*What is needed*.
Give the data again in its entirety, exactly as provided.

▼

| crystal | symmetry | system | method | result |
|---|---|---|---|---|
| MgCd2Sn2S5 | R-3m | - | PBE0-1/3 | calculated smallest valence-to-conduction band gap at the same k-point 1.974 eV |
| RaAs2O6 | P-31m, trigonal | +0.8% uniaxial strain along [1-100] | B1WC | calculated band gap E_g 4.9 eV |
| HfTiZr2Ta4Ge4 | P4mm, tetragonal | +2% uniaxial strain along [100], other dimensions held | OFR2 | density of states within about 0.4 eV of the Fermi energy 0.546 states/eV per atom |
| Zn2PtO4 | Imma, orthorhombic | Imma order with 46% unlike pairs | r2SCAN | total energy with respect to the Cmmm-ordered phase 206.7 meV per atom |
| antiperovskite FeCo3N | - | - | r2SCAN+SOC | density of states within about 0.2 eV of the Fermi energy 0.595 states/eV per atom; largest local magnetic moment (spin contribution) 3.229 Bohr magnetons; largest magnitude of the atomic orbital moment μ_L 0.064 Bohr magnetons |
| ScIrCoSi | F-43m, cubic | - | PBEsol | magnetization M 0.2 μB per atom |
| Mg3CdN2O | P4/mmm, tetragonal | - | PBEsol | mean atomic volume 12 Å^3/atom |
| Ni10SnSiSe4 | Cmmm, orthorhombic | -2.4% uniaxial strain along [001], other dimensions held | N12 | density of states within about 0.4 eV of the Fermi energy 0.577 states/eV per atom |
| Pt3Cu2Zn3 | Immm | - | r2SCAN | density of states within about 0.2 eV of the Fermi energy 0.227 states/eV per atom |
| Ta2Pt2GeSi | Pmc21 | on the lattice of Ta2Ni2GeSi | PBEsol | density of states within about 0.4 eV of the Fermi energy 0.475 states/eV per atom |
| Zr2CrMnCo2 | Cmcm | - | PET-OMat-S (machine-learned potential) | mean atomic volume 14 Å^3/atom |
| MgAg2ZrSe4 | I-4, tetragonal | on the lattice of MgAg2TiSe4 | PET-OMat-S (machine-learned potential) | C44 8.55 GPa; isotropic Poisson ratio (VRH) 0.437; v_L (polycrystal) 3.646 km/s; S-wave velocity of the polycrystalline material 1.219 km/s; θ_D from elastic constants 138.2 K |
| LiRhS2 | R-3m, rhombohedral | - | PBEsol | bulk modulus B_0 73 GPa |
| Mo3MnSn2C2 | P3m1, trigonal | on the lattice of Mo3MnGa2C2 | PBEsol | magnetization M 0.0 μB per atom |
| Ti3Ag3Pt2 | R-3m, rhombohedral | - | PBEsol | ΔH_f -0.2 eV atom⁻¹ |
| CoPtNiSi3 | Pmm2, orthorhombic | -1% biaxial strain in the (100) plane | LDA | density of states within about 0.2 eV of the Fermi energy 0.555 states/eV per atom |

▲

*Finished task*.
| crystal | symmetry | system | method | result |
|---|---|---|---|---|
| MgCd2Sn2S5 | R-3m | - | PBE0-1/3 | calculated smallest valence-to-conduction band gap at the same k-point 1.974 eV |
| RaAs2O6 | P-31m, trigonal | +0.8% uniaxial strain along [1-100] | B1WC | calculated band gap E_g 4.9 eV |
| HfTiZr2Ta4Ge4 | P4mm, tetragonal | +2% uniaxial strain along [100], other dimensions held | OFR2 | density of states within about 0.4 eV of the Fermi energy 0.546 states/eV per atom |
| Zn2PtO4 | Imma, orthorhombic | Imma order with 46% unlike pairs | r2SCAN | total energy with respect to the Cmmm-ordered phase 206.7 meV per atom |
| antiperovskite FeCo3N | - | - | r2SCAN+SOC | density of states within about 0.2 eV of the Fermi energy 0.595 states/eV per atom; largest local magnetic moment (spin contribution) 3.229 Bohr magnetons; largest magnitude of the atomic orbital moment μ_L 0.064 Bohr magnetons |
| ScIrCoSi | F-43m, cubic | - | PBEsol | magnetization M 0.2 μB per atom |
| Mg3CdN2O | P4/mmm, tetragonal | - | PBEsol | mean atomic volume 12 Å^3/atom |
| Ni10SnSiSe4 | Cmmm, orthorhombic | -2.4% uniaxial strain along [001], other dimensions held | N12 | density of states within about 0.4 eV of the Fermi energy 0.577 states/eV per atom |
| Pt3Cu2Zn3 | Immm | - | r2SCAN | density of states within about 0.2 eV of the Fermi energy 0.227 states/eV per atom |
| Ta2Pt2GeSi | Pmc21 | on the lattice of Ta2Ni2GeSi | PBEsol | density of states within about 0.4 eV of the Fermi energy 0.475 states/eV per atom |
| Zr2CrMnCo2 | Cmcm | - | PET-OMat-S (machine-learned potential) | mean atomic volume 14 Å^3/atom |
| MgAg2ZrSe4 | I-4, tetragonal | on the lattice of MgAg2TiSe4 | PET-OMat-S (machine-learned potential) | C44 8.55 GPa; isotropic Poisson ratio (VRH) 0.437; v_L (polycrystal) 3.646 km/s; S-wave velocity of the polycrystalline material 1.219 km/s; θ_D from elastic constants 138.2 K |
| LiRhS2 | R-3m, rhombohedral | - | PBEsol | bulk modulus B_0 73 GPa |
| Mo3MnSn2C2 | P3m1, trigonal | on the lattice of Mo3MnGa2C2 | PBEsol | magnetization M 0.0 μB per atom |
| Ti3Ag3Pt2 | R-3m, rhombohedral | - | PBEsol | ΔH_f -0.2 eV atom⁻¹ |
| CoPtNiSi3 | Pmm2, orthorhombic | -1% biaxial strain in the (100) plane | LDA | density of states within about 0.2 eV of the Fermi energy 0.555 states/eV per atom |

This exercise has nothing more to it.